*What to do*
Quote exactly the lines from the start of the entries to the one with "For F solute", both ends included.

*Provided records*
· · · ·

Approximate values: calculated results with some random noise added.

When the SnSe/MoSeS vdW heterojunction is treated with approximate r²SCAN+rVV10 with HSE06 band edges, the electron barrier from the lower sheet into the upper is 1.22 eV.
What does approximate r2SCAN give for the vacancy formation energy of diffusion of Mo-site Ga via Mo vacancies in Mo? about 2.95 eV.
For F solute in Co at 700 K, the free energy of segregation to grain boundaries at the approximate r2SCAN level of theory is -1.7 eV.
Next is Cr migration by the interstitial mechanism in SiGe (F-43m, ordered zinc-blende, charge +1, unpaired electrons: 5), where approximate HSE06 puts the migration barrier (in all three dimensions) at 0.86 eV.
The table lists the approximate PBE0 binding energy (positive if they attract) (C_N(0) + H_i(+1) → C_N–H_i(+1)) for H at an interstitial site adjacent to C at the N position (H_i–C_N) in AlN as 0.8 eV.
The approximate r2SCAN migration barrier (in all three dimensions) for diffusion of Si-site Se via Si vacancies in Si (singly positive, unpaired electrons: 1) (remark: The lowest form's or the saddle's largest moves, in the smaller cell and then in HSE06, add up to over 0.8 Å, so HSE06's value is less sure) is about 1.79 eV.
The approximate r2SCAN value of the binding energy (positive if they attract) (Ba_Hf(-2) + Ti_Hf(0) → Ba_Hf–Ti_Hf(-2)) for Ti at the Hf position adjacent to Ba at the Hf position (Ti_Hf–Ba_Hf) in m-HfO2 is 1.07 eV.
Within approximate r2SCAN, the migration barrier (within the (0 0 1) plane) for migration of the Br interstitial in ordered zinc-blende InGaAs2 (singly negative) comes to about 0.37 eV.
The table lists the approximate r2SCAN transition level above valence band (+1/0) for B at the Ga position adjacent to B at the Ga position (B_Ga–B_Ga) in GaN as 0.24 eV.
According to approximate r2SCAN, the segregation energy at the deepest site for Si solute in Pd at 400 K equals -1.6 eV.
Calculated results with some random noise added

crystal; symmetry; case; functional; remark; result
α-Al2O3; R-3c; C on O's site; approximate hybrid DFT (HSE06); "C_O(+6) may not be converged; C_O(+4) may not be converged"; (6+/4+) CTL above the VBM 1.2 eV
rutile TiO2; P42/mnm, tetragonal; N diffusing interstitially, +3 charge state; approximate DFT (r2SCAN); -; migration barrier for 3D percolation 1.16 eV
monoclinic ZrO2; P21/c; Ga on Zr's site next to La on Zr's site; approximate hybrid DFT (HSE06); -; E_b for Ga_Zr′ + La_Zr′ ⇌ (Ga_Zr-La_Zr)′′ (isolated defects minus complex) -0.04 eV
ordered Hf0.5Zr0.5O2; Pc, monoclinic; Y–Mg defect pair (Y_Zr–Mg_Hf), an ordered alloy; approximate hybrid DFT (HSE06); "the host may rearrange around Mg_Hf–Y_Zr(+1); the host may rearrange around Mg_Hf–Y_Zr(0)"; (+/0) CTL above the VBM 0.62 eV
monoclinic HfO2; P21/c; Ba on Hf's site next to Ba on Hf's site; approximate hybrid DFT (HSE06); a lower state of Ba_Hf–Ba_Hf(+1) may be missing; (+/0) CTL above the VBM 1.22 eV
tetragonal GeO2; -; vacancy–Si defect pair (v_Ge–Si_Ge); approximate hybrid DFT (HSE06); "Si_Ge–v_Ge(-4) may not be converged; Si_Ge–v_Ge can rearrange into a lower defect; v_Ge(-4) may not be converged; v_Ge can rearrange into a lower defect"; E_b for Si_Ge× + v_Ge′′′′ ⇌ (Si_Ge-v_Ge)′′′′ (isolated defects minus complex) 0.43 eV
c-Si; -; Cu–Ga defect pair (Cu_i–Ga_Si); approximate hybrid DFT (HSE06); -; E_b for neutral defects (isolated defects minus complex) 1.8 eV
bixbyite In2O3; -; O–H defect pair (O_i–H_i); approximate hybrid DFT (HSE06); -; (2+/+) CTL below the CBM 2.29 eV
A-La2O3; -; O–Y defect pair (O_i–Y_La); approximate hybrid DFT (HSE06); the host may rearrange around O_i(+2); E_b for Fermi level at the host's own trapped hole's level (isolated defects minus complex) 0.56 eV
zinc-blende GaSb; F-43m; Zn on Ga's site next to a vacancy of Sb; approximate hybrid DFT (HSE06); "the host may rearrange around Zn_Ga–v_Sb(-2); v_Sb(-1) can rearrange into a lower defect; v_Sb can rearrange into a lower defect"; E_b for Zn_Ga′ + v_Sb′ ⇌ (Zn_Ga-v_Sb)′′ (isolated defects minus complex) 0.17 eV
wurtzite AlN; P63mc, hexagonal; vacancy–Zr defect pair (v_Al–Zr_Al); approximate hybrid DFT (HSE06); v_Al can rearrange into a lower defect; E_b for Fermi level in the middle of the gap (isolated defects minus complex) 1.98 eV
zincblende AlAs; F-43m, cubic; diffusion of Al-site Fe via Al vacancies, -3 charge state, unpaired electrons: 5; approximate hybrid DFT (HSE06); -; migration barrier for 3D percolation 1.4 eV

Machine-learning estimates, not calculations

diamond cubic Si (Fd-3m), interstitial Li next to interstitial Si | estimated hybrid DFT (HSE06) | binding energy for Liᵢ⁺ + Siᵢ⁻ ⇌ (Liᵢ-Siᵢ)⁰ (positive if bound) 1.16 eV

Estimated by a model fitted to DFT

At the estimated r2SCAN+rVV10 level, GdSb(100) (Fm-3m) grown on Gd2BiO2(001) (I4/mmm) shows an interface separation energy of 1.46 J m-2.
According to estimated r2SCAN+rVV10, Sb2Se3(100) (Pnma) grown on Sr2Ta2O7(010) (Cmcm) has an interface separation energy of 0.29 J m-2.
According to estimated r2SCAN+rVV10, Pm-3m TaIr3(111) on Pm-3m ScPt(110) has an interface separation energy of 4.02 J m-2.
According to estimated r2SCAN+rVV10, Rh2P(100) (Fm-3m) grown on RuB2(110) (Pmmn) has an interface separation energy of 4.74 J m-2.
According to estimated r2SCAN+rVV10, Ca(001) on Y-ended YB2(11−21) (aluminium diboride structure) (remark: this method has passed no lab check, and failed one on pairs that react) has a work of interfacial separation per unit area of 1.25 J m-2.
According to estimated r2SCAN+rVV10, ZrTe3(001) (P2_1/m) grown on Nd2O2Se(01-11) (P-3m1) (remark: this method failed a lab check: work of separation) has an interface separation energy of 0.52 J m-2.
According to estimated r2SCAN+rVV10, PbTiO3(100) (P4mm) grown on AgScO2(01-12) (R-3m) has an interface separation energy of 1.39 J m-2.
At the estimated r2SCAN+rVV10 level, AlTaO4(010) (Pbcn) grown on Ga2O3(0001) (R-3c) shows an interface separation energy of 1.72 J m-2.
At the estimated r2SCAN+rVV10 level, Ti2AlN(0001) (P6_3/mmc) grown on Li3Sb(111) (Fm-3m) (remark: this method failed a lab check: work of separation) shows an interface separation energy of 1.61 J m-2.
According to estimated r2SCAN+rVV10, Pm-3m RbCaF3(100) on F-43m CuCl(110) has an interface separation energy of 0.23 J m-2.
According to estimated r2SCAN+rVV10, P42/mnm MgF2(100) on P-31m BaSb2O6(11-20) has an interface separation energy of 0.85 J m-2.
At the estimated r2SCAN+rVV10 level, NbN(10-10) (P-6m2) grown on ScTaO4(110) (P2/c) (remark: this method failed a lab check: work of separation) shows an interface separation energy of 1.19 J m-2.
At the estimated r2SCAN+rVV10 level, Ni3Sn4(20-1) (C2/m) grown on TiSi2(111) (Fddd) shows an interface separation energy of 2.38 J m-2.
According to estimated r2SCAN+rVV10, Ti3Se4(10-10) (P6_3/m) grown on HfO2(110) (Fm-3m) (remark: this method failed a lab check: work of separation) has an interface separation energy of 1.81 J m-2.
At the estimated r2SCAN+rVV10 level, NbSe2(0001) (P6_3/mmc) grown on HfIr3(111) (Pm-3m) shows an interface separation energy of 2.03 J m-2.
According to estimated r2SCAN+rVV10, PtF4(100) (Fdd2) grown on BaSiO3(001) (P2_12_12_1) has an interface separation energy of 0.87 J m-2.
At the estimated r2SCAN+rVV10 level, WC(10-10) (P-6m2) grown on Ti3AlN(110) (Pm-3m) shows an interface separation energy of 5.29 J m-2.
According to estimated r2SCAN+rVV10, NdNbO4(010) (C2/c) grown on InPO4(011) (Cmcm) has an interface separation energy of 1.17 J m-2.
At the estimated r2SCAN+rVV10 level, MgBr2(0001) (P-3m1) grown on GaN(110) (F-43m) shows an interface separation energy of 0.3 J m-2.
At the estimated r2SCAN+rVV10 level, TiSi2(010) (Cmcm) grown on HfRu(110) (Pm-3m) shows an interface separation energy of 3.99 J m-2.
According to estimated r2SCAN+rVV10, Ta2GaC(0001) (P6_3/mmc) grown on MgBr2(0001) (P-3m1) (remark: this method failed a lab check: work of separation) has an interface separation energy of 0.19 J m-2.
At the estimated r2SCAN+rVV10 level, Pt2Si3(0001) (P6_3/mmc) grown on Zr2InN(0001) (P6_3/mmc) shows an interface separation energy of 4.13 J m-2.
According to estimated r2SCAN+rVV10, the interface between Pb(111) and BN(0001) (layered boron nitride structure) (remark: this method failed its lab check) has a work of interfacial separation per unit area of 0.32 J m-2.
At the estimated r2SCAN+rVV10 level, Na2HgO2(001) (I4/mmm) grown on CaSO4(010) (Cmcm) shows an interface separation energy of 0.37 J m-2.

Machine-learning estimates, not calculations

According to surrogate DFT-HSE06, Mo on Ga's site next to Ti on Ga's site in beta-Ga2O3 in C2/m has a complex binding energy (Fermi level at the host's own trapped hole's level, positive means attraction) of -1 eV.

According to ML-DFT-HSE06, B on C's site next to interstitial Cl in C in Fd-3m has a complex binding energy (neutral pair from neutral constituents, positive means attraction) of 4.89 eV.

At the ML-DFT-HSE06 level, Nb(Hf)-Lu(Hf) in hafnium oxide in Pca21, No. 29 shows a complex binding energy ((Lu(Hf)–Nb(Hf))⁺ formed from Lu(Hf)⁰ + Nb(Hf)⁺, positive means attraction) of 0.13 eV.

According to ML-estimated DFT-HSE06, Li(i)-H(i) in beta-silicon nitride has a complex binding energy ((H(i)–Li(i))²⁻ formed from H(i)⁻ + Li(i)⁻, positive means attraction) of -0.01 eV.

Machine-learning estimates, not calculations

{"formula": "wurtzite GaN", "case": "W_Ga–Lu_Ga complex", "xc": "surrogate HSE06", "binding energy Eb (EF = Ev + Eg/2, isolated defects minus complex) [eV]": 0.16}
{"formula": "LiTaO3", "sg": "R3c", "case": "In migration by the interstitial mechanism, rhombohedral, charge +3", "xc": "ML-predicted r²SCAN", "migration barrier [eV]": 2.34}
{"formula": "wurtzite AlN", "case": "Cl_i–Sr_Al complex", "xc": "estimated HSE06", "binding energy Eb (Sr_Al⁻ + Cl_i⁰ → (Sr_Al–Cl_i)⁻, isolated defects minus complex) [eV]": 0.67}
{"formula": "β-Ga2O3", "case": "interstitial vanadium diffusion, 5+ charge state", "xc": "surrogate r²SCAN", "migration barrier [eV]": 1.14}
{"formula": "wurtzite BeO", "case": "Ge_i migration, 4+ charge state", "xc": "ML-r²SCAN", "migration barrier [eV]": 2.76}
{"formula": "baddeleyite (ZrO2)", "case": "Be_i–Ta_Zr complex", "xc": "ML-predicted HSE06", "remark": "shallow levels aren't counted", "(3+/+) defect level above the top of the valence band [eV]": 4.02}
{"formula": "diamond (C)", "case": "N_i–Li_C complex", "xc": "ML-predicted HSE06", "binding energy Eb (Li_C⁻ + N_i⁰ → (Li_C–N_i)⁻, isolated defects minus complex) [eV]": 4.49}
{"formula": "hexagonal La2O3", "sg": "P-3m1", "case": "N_i–Ni_La complex", "xc": "surrogate HSE06", "remark": "shallow levels aren't counted", "(3−/4−) defect level above the top of the valence band [eV]": 4.53}
{"formula": "c-Si", "case": "I_Si–Au_Si complex", "xc": "surrogate HSE06", "binding energy Eb (Au_Si⁰ + I_Si²⁺ → (Au_Si–I_Si)²⁺, isolated defects minus complex) [eV]": 1.86}
{"formula": "tungstenite (WS2)", "sg": "P63/mmc", "case": "P_W–Nb_W complex", "xc": "estimated HSE06", "binding energy Eb (Nb_W⁻ + P_W⁰ → (Nb_W–P_W)⁻, isolated defects minus complex) [eV]": 0}
{"formula": "wurtzite zinc monoxide", "sg": "P6₃mc", "case": "Zn self-interstitial next to B replacing Zn", "xc": "estimated HSE06", "binding energy Eb (p-type limit, EF = Ev, isolated defects minus complex) [eV]": -0.15}
{"formula": "theta-Al2O3", "sg": "C2/m", "case": "Ag on Al's site next to C on Al's site", "xc": "surrogate HSE06", "binding energy Eb (Ag_Al²⁻ + C_Al⁻ → (Ag_Al–C_Al)³⁻, isolated defects minus complex) [eV]": -0.07}
{"formula": "zinc-blende InP", "sg": "F-43m", "case": "Ta on In's site next to interstitial Mn", "xc": "ML-estimated HSE06", "binding energy Eb (Ta_In⁺ + Mn_i⁰ → (Ta_In–Mn_i)⁺, isolated defects minus complex) [eV]": 0.56}
{"formula": "Si3N4", "sg": "P63/m", "case": "Zr migration by the interstitial mechanism, β-phase, charge 0", "xc": "ML-HSE06", "migration barrier [eV]": 0.7}
{"formula": "zinc-blende GaAs", "sg": "F-43m", "case": "C_i–Be_Ga complex", "xc": "ML-estimated HSE06", "remark": "shallow levels aren't counted", "(+/0) defect level below the bottom of the conduction band [eV]": 0.89}
{"formula": "baddeleyite-type HfO2", "case": "O_i–Fe_i complex", "xc": "estimated HSE06", "binding energy Eb (Fe_i³⁺ + O_i⁺ → (Fe_i–O_i)⁴⁺, isolated defects minus complex) [eV]": 0.07}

· · · ·

*Finished task*
Approximate values: calculated results with some random noise added.

When the SnSe/MoSeS vdW heterojunction is treated with approximate r²SCAN+rVV10 with HSE06 band edges, the electron barrier from the lower sheet into the upper is 1.22 eV.
What does approximate r2SCAN give for the vacancy formation energy of diffusion of Mo-site Ga via Mo vacancies in Mo? about 2.95 eV.
For F solute in Co at 700 K, the free energy of segregation to grain boundaries at the approximate r2SCAN level of theory is -1.7 eV.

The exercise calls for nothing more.